#### [Assigned task]
What is needed here is an exact copy of every record below.

#### [Collected data entries]
Calculated properties

amorphous SiO2 with a methylated surface, used as a model of SiOCH, having 2.8 Si-CH3 and 1.4 OH per square nanometer, reaction [CHO2]* + Ru(tmm)(CO)3 → [CHO2]Ru(tmm)(CO)2* + CO (Ru(tmm)(CO)3 = tricarbonyl(trimethylenemethane)ruthenium) at a full inhibitor layer of HCOOH (bound by HCOOH + OH* → CHO2* + H2O; 1.4 per nm²), 1.45 nm² cell / ωB97M-V//r2SCAN+rVV10 (remark: not checked against measurements; an unconfirmed saddle; one patch of a glass that a learned potential made; the slab may have a lower form) / transition-state energy (relative to the separated reactants) 1.36 eV / activation barrier (from the adsorbed state) 1.92 eV
hydroxylated monoclinic ZrO2 (-111) surface with a bridging OH density of 4.5 nm⁻², reaction O-H* + Hf(MeCp)2Me(OMe) → O-Hf(MeCp)2Me* + MeOH (Hf(MeCp)2Me(OMe) = methoxo(methyl)bis(methylcyclopentadienyl)hafnium), 1.33 nm² cell / HSE06-D3(BJ)//r2SCAN+rVV10 (remark: r2SCAN+rVV10 missed its lab check on barriers; a lower path may exist) / transition-state energy (relative to the separated reactants) -1.27 eV
bare Ru(0001) slab, reaction Ru(chd)(CO)3 → C9H7O3Ru* + H* (by C-H scission; Ru(chd)(CO)3 = tricarbonyl(1,3-cyclohexadiene)ruthenium) at a full inhibitor layer of butanethiol (bound by BuSH → C4H9S* + ½ H2; 5.7 per nm²), 1.57 nm² cell / r2SCAN+rVV10 (remark: not checked against measurements; from a constrained structure, not a true saddle) / transition-state energy (relative to the separated reactants) 5.21 eV / activation barrier (from the adsorbed state) 5.68 eV / shift of the transition-state energy by the inhibitor (inhibited less uninhibited surface, each at its best site) 8.19 eV
pristine (100) surface of TiN, reaction Mo(PhEt)2 → C16H19Mo* + H* (by C-H scission, on the surface's metal atoms; Mo(PhEt)2 = bis(ethylbenzene)molybdenum) at a full inhibitor layer of aniline (bound by aniline → C6H6N* + ½ H2; 4.5 per nm²), 1.78 nm² cell / rev-vdW-DF2//r2SCAN+rVV10 (remark: not checked against measurements; a structure isn't fully relaxed; from a constrained structure, not a true saddle) / transition-state energy (relative to the separated reactants) 3.96 eV / activation barrier (from the adsorbed state) 4.59 eV / shift of the transition-state energy by the inhibitor (inhibited less uninhibited surface, each at its best site) 3.77 eV
a-Al2O3 (7.2 OH/nm²), reaction O-H* + MoCl5 → O-MoCl4* + HCl at a full inhibitor layer of HCOOH (bound by HCOOH + OH* → CHO2* + H2O; 4.5 per nm²), less one molecule per cell,, 1.11 nm² cell / HSE06-D3(BJ)//r2SCAN+rVV10 (remark: not checked against measurements; one patch of a glass that a learned potential made; the slab has a lower form) / transition-state energy (relative to the separated reactants) 0.52 eV / activation barrier (from the adsorbed state) 2.11 eV / shift of the transition-state energy by the inhibitor (inhibited less uninhibited surface, each at its best site) 1.97 eV / reaction energy (from the separated reactants to the adsorbed products) -1.08 eV / reaction energy (from the separated reactants to the separated products) -0.57 eV
bare Mo(110), reaction [C4H9S]* + Mo(MeCp)(CO)2(NO) → [C4H9S]Mo(MeCp)(CO)(NO)* + CO (Mo(MeCp)(CO)2(NO) = dicarbonyl(methylcyclopentadienyl)(nitrosyl)molybdenum) at a full inhibitor layer of butanethiol (bound by BuSH → C4H9S* + ½ H2; 5.9 per nm²), 1.54 nm² cell / rev-vdW-DF2//r2SCAN+rVV10 (remark: not checked against measurements; from a constrained structure, not a true saddle) / transition-state energy (relative to the separated reactants) 5.24 eV / activation barrier (from the adsorbed state) 5.62 eV
bare W(110) slab, reaction HfCp(NMe2)3 → Hf(C5H5)(NMe2)2* + NMe2* (HfCp(NMe2)3 = (cyclopentadienyl)tris(dimethylamido)hafnium) at a full inhibitor layer of ethanethiol (bound by EtSH → C2H5S* + ½ H2; 6.1 per nm²), less one molecule per cell,, 1.48 nm² cell / rev-vdW-DF2//r2SCAN+rVV10 (remark: not checked against measurements; from a constrained structure, not a true saddle; the inhibitors move aside, over an unknown barrier) / transition-state energy (relative to the separated reactants) 3.07 eV / activation barrier (from the adsorbed state) 3.41 eV / shift of the transition-state energy by the inhibitor (inhibited less uninhibited surface, each at its best site) 5.45 eV
beta-Si3N4 (0001) with 6.0 OH and 6.0 NH groups per nm², reaction O-H* + Ru(EtCp)2 → O-Ru(EtCp)* + EtCpH (Ru(EtCp)2 = bis(ethylcyclopentadienyl)ruthenium) at a full inhibitor layer of (dimethylamino)trimethylsilane (bound by SiMe3(NMe2) + H* → SiC3H9* + C2H7N; 2.0 per nm²), less one molecule per cell,, 1.50 nm² cell / HSE06-D3(BJ)//r2SCAN+rVV10 (remark: not checked against measurements; from a constrained structure, not a true saddle; the slab has a lower form) / transition-state energy (relative to the separated reactants) 0.26 eV / activation barrier (from the adsorbed state) 1.43 eV / shift of the transition-state energy by the inhibitor (inhibited less uninhibited surface, each at its best site) -0.72 eV
a-HfO2 (6.7 OH/nm²), reaction O-H* + HfCl4 → O-HfCl3* + HCl at a full inhibitor layer of iodoethane (bound by EtI → C2H5* + I*; 1.7 per nm²), less one molecule per cell,, 1.19 nm² cell / ωB97M-V//r2SCAN+rVV10 (remark: not checked against measurements; one patch of a glass that a learned potential made) / transition-state energy (relative to the separated reactants) -0.99 eV / activation barrier (from the adsorbed state) 1.67 eV / shift of the transition-state energy by the inhibitor (inhibited less uninhibited surface, each at its best site) 0.61 eV / reaction energy (from the separated reactants to the adsorbed products) -1.73 eV / reaction energy (from the separated reactants to the separated products) -1.19 eV
pristine (100) surface of TiC, reaction MoF6 → MoF4* + F* + F* (in which further bonds part too), 1.21 nm² cell / optB88-vdW//r2SCAN+rVV10 (remark: r2SCAN+rVV10 missed its lab check on barriers; a lower path may exist; other bonds change too; the saddle covers only part of the step; the saddle may be that of another motion) / transition-state energy (relative to the separated reactants) -3.26 eV / largest barrier from a minimum on the path itself 0.01 eV
Cu2O(100) slab with 5.6 bridge-bonded OH per nm² (native Cu oxide model), reaction [C6H6N]* + Ru(EtCp)2 → EtCp* + [C6H6N]Ru(EtCp) (Ru(EtCp)2 = bis(ethylcyclopentadienyl)ruthenium) at a full inhibitor layer of aniline (bound by aniline + OH* → C6H6N* + H2O; 4.2 per nm²), 1.43 nm² cell / r2SCAN+rVV10 (remark: not checked against measurements; a surface atom is drawn up, over an unknown barrier; from a constrained structure, not a true saddle) / transition-state energy (relative to the separated reactants) 4.77 eV / activation barrier (from the adsorbed state) 5.47 eV
clean (001) surface of C54-type TiSi2, reaction HfCl4 → HfCl3* + Cl* at a full inhibitor layer of aniline (bound by aniline → C6H6N* + H*; 4.5 per nm²), 1.57 nm² cell / optB88-vdW//r2SCAN+rVV10 (remark: not checked against measurements; from a constrained structure, not a true saddle; the inhibitors move aside, over an unknown barrier; the slab has a lower form; the top may be a constrained point on the way into the layer) / transition-state energy (relative to the separated reactants) 2.29 eV / shift of the transition-state energy by the inhibitor (inhibited less uninhibited surface, each at its best site) 5.51 eV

#### [Your solution]
Calculated properties

amorphous SiO2 with a methylated surface, used as a model of SiOCH, having 2.8 Si-CH3 and 1.4 OH per square nanometer, reaction [CHO2]* + Ru(tmm)(CO)3 → [CHO2]Ru(tmm)(CO)2* + CO (Ru(tmm)(CO)3 = tricarbonyl(trimethylenemethane)ruthenium) at a full inhibitor layer of HCOOH (bound by HCOOH + OH* → CHO2* + H2O; 1.4 per nm²), 1.45 nm² cell / ωB97M-V//r2SCAN+rVV10 (remark: not checked against measurements; an unconfirmed saddle; one patch of a glass that a learned potential made; the slab may have a lower form) / transition-state energy (relative to the separated reactants) 1.36 eV / activation barrier (from the adsorbed state) 1.92 eV
hydroxylated monoclinic ZrO2 (-111) surface with a bridging OH density of 4.5 nm⁻², reaction O-H* + Hf(MeCp)2Me(OMe) → O-Hf(MeCp)2Me* + MeOH (Hf(MeCp)2Me(OMe) = methoxo(methyl)bis(methylcyclopentadienyl)hafnium), 1.33 nm² cell / HSE06-D3(BJ)//r2SCAN+rVV10 (remark: r2SCAN+rVV10 missed its lab check on barriers; a lower path may exist) / transition-state energy (relative to the separated reactants) -1.27 eV
bare Ru(0001) slab, reaction Ru(chd)(CO)3 → C9H7O3Ru* + H* (by C-H scission; Ru(chd)(CO)3 = tricarbonyl(1,3-cyclohexadiene)ruthenium) at a full inhibitor layer of butanethiol (bound by BuSH → C4H9S* + ½ H2; 5.7 per nm²), 1.57 nm² cell / r2SCAN+rVV10 (remark: not checked against measurements; from a constrained structure, not a true saddle) / transition-state energy (relative to the separated reactants) 5.21 eV / activation barrier (from the adsorbed state) 5.68 eV / shift of the transition-state energy by the inhibitor (inhibited less uninhibited surface, each at its best site) 8.19 eV
pristine (100) surface of TiN, reaction Mo(PhEt)2 → C16H19Mo* + H* (by C-H scission, on the surface's metal atoms; Mo(PhEt)2 = bis(ethylbenzene)molybdenum) at a full inhibitor layer of aniline (bound by aniline → C6H6N* + ½ H2; 4.5 per nm²), 1.78 nm² cell / rev-vdW-DF2//r2SCAN+rVV10 (remark: not checked against measurements; a structure isn't fully relaxed; from a constrained structure, not a true saddle) / transition-state energy (relative to the separated reactants) 3.96 eV / activation barrier (from the adsorbed state) 4.59 eV / shift of the transition-state energy by the inhibitor (inhibited less uninhibited surface, each at its best site) 3.77 eV
a-Al2O3 (7.2 OH/nm²), reaction O-H* + MoCl5 → O-MoCl4* + HCl at a full inhibitor layer of HCOOH (bound by HCOOH + OH* → CHO2* + H2O; 4.5 per nm²), less one molecule per cell,, 1.11 nm² cell / HSE06-D3(BJ)//r2SCAN+rVV10 (remark: not checked against measurements; one patch of a glass that a learned potential made; the slab has a lower form) / transition-state energy (relative to the separated reactants) 0.52 eV / activation barrier (from the adsorbed state) 2.11 eV / shift of the transition-state energy by the inhibitor (inhibited less uninhibited surface, each at its best site) 1.97 eV / reaction energy (from the separated reactants to the adsorbed products) -1.08 eV / reaction energy (from the separated reactants to the separated products) -0.57 eV
bare Mo(110), reaction [C4H9S]* + Mo(MeCp)(CO)2(NO) → [C4H9S]Mo(MeCp)(CO)(NO)* + CO (Mo(MeCp)(CO)2(NO) = dicarbonyl(methylcyclopentadienyl)(nitrosyl)molybdenum) at a full inhibitor layer of butanethiol (bound by BuSH → C4H9S* + ½ H2; 5.9 per nm²), 1.54 nm² cell / rev-vdW-DF2//r2SCAN+rVV10 (remark: not checked against measurements; from a constrained structure, not a true saddle) / transition-state energy (relative to the separated reactants) 5.24 eV / activation barrier (from the adsorbed state) 5.62 eV
bare W(110) slab, reaction HfCp(NMe2)3 → Hf(C5H5)(NMe2)2* + NMe2* (HfCp(NMe2)3 = (cyclopentadienyl)tris(dimethylamido)hafnium) at a full inhibitor layer of ethanethiol (bound by EtSH → C2H5S* + ½ H2; 6.1 per nm²), less one molecule per cell,, 1.48 nm² cell / rev-vdW-DF2//r2SCAN+rVV10 (remark: not checked against measurements; from a constrained structure, not a true saddle; the inhibitors move aside, over an unknown barrier) / transition-state energy (relative to the separated reactants) 3.07 eV / activation barrier (from the adsorbed state) 3.41 eV / shift of the transition-state energy by the inhibitor (inhibited less uninhibited surface, each at its best site) 5.45 eV
beta-Si3N4 (0001) with 6.0 OH and 6.0 NH groups per nm², reaction O-H* + Ru(EtCp)2 → O-Ru(EtCp)* + EtCpH (Ru(EtCp)2 = bis(ethylcyclopentadienyl)ruthenium) at a full inhibitor layer of (dimethylamino)trimethylsilane (bound by SiMe3(NMe2) + H* → SiC3H9* + C2H7N; 2.0 per nm²), less one molecule per cell,, 1.50 nm² cell / HSE06-D3(BJ)//r2SCAN+rVV10 (remark: not checked against measurements; from a constrained structure, not a true saddle; the slab has a lower form) / transition-state energy (relative to the separated reactants) 0.26 eV / activation barrier (from the adsorbed state) 1.43 eV / shift of the transition-state energy by the inhibitor (inhibited less uninhibited surface, each at its best site) -0.72 eV
a-HfO2 (6.7 OH/nm²), reaction O-H* + HfCl4 → O-HfCl3* + HCl at a full inhibitor layer of iodoethane (bound by EtI → C2H5* + I*; 1.7 per nm²), less one molecule per cell,, 1.19 nm² cell / ωB97M-V//r2SCAN+rVV10 (remark: not checked against measurements; one patch of a glass that a learned potential made) / transition-state energy (relative to the separated reactants) -0.99 eV / activation barrier (from the adsorbed state) 1.67 eV / shift of the transition-state energy by the inhibitor (inhibited less uninhibited surface, each at its best site) 0.61 eV / reaction energy (from the separated reactants to the adsorbed products) -1.73 eV / reaction energy (from the separated reactants to the separated products) -1.19 eV
pristine (100) surface of TiC, reaction MoF6 → MoF4* + F* + F* (in which further bonds part too), 1.21 nm² cell / optB88-vdW//r2SCAN+rVV10 (remark: r2SCAN+rVV10 missed its lab check on barriers; a lower path may exist; other bonds change too; the saddle covers only part of the step; the saddle may be that of another motion) / transition-state energy (relative to the separated reactants) -3.26 eV / largest barrier from a minimum on the path itself 0.01 eV
Cu2O(100) slab with 5.6 bridge-bonded OH per nm² (native Cu oxide model), reaction [C6H6N]* + Ru(EtCp)2 → EtCp* + [C6H6N]Ru(EtCp) (Ru(EtCp)2 = bis(ethylcyclopentadienyl)ruthenium) at a full inhibitor layer of aniline (bound by aniline + OH* → C6H6N* + H2O; 4.2 per nm²), 1.43 nm² cell / r2SCAN+rVV10 (remark: not checked against measurements; a surface atom is drawn up, over an unknown barrier; from a constrained structure, not a true saddle) / transition-state energy (relative to the separated reactants) 4.77 eV / activation barrier (from the adsorbed state) 5.47 eV
clean (001) surface of C54-type TiSi2, reaction HfCl4 → HfCl3* + Cl* at a full inhibitor layer of aniline (bound by aniline → C6H6N* + H*; 4.5 per nm²), 1.57 nm² cell / optB88-vdW//r2SCAN+rVV10 (remark: not checked against measurements; from a constrained structure, not a true saddle; the inhibitors move aside, over an unknown barrier; the slab has a lower form; the top may be a constrained point on the way into the layer) / transition-state energy (relative to the separated reactants) 2.29 eV / shift of the transition-state energy by the inhibitor (inhibited less uninhibited surface, each at its best site) 5.51 eV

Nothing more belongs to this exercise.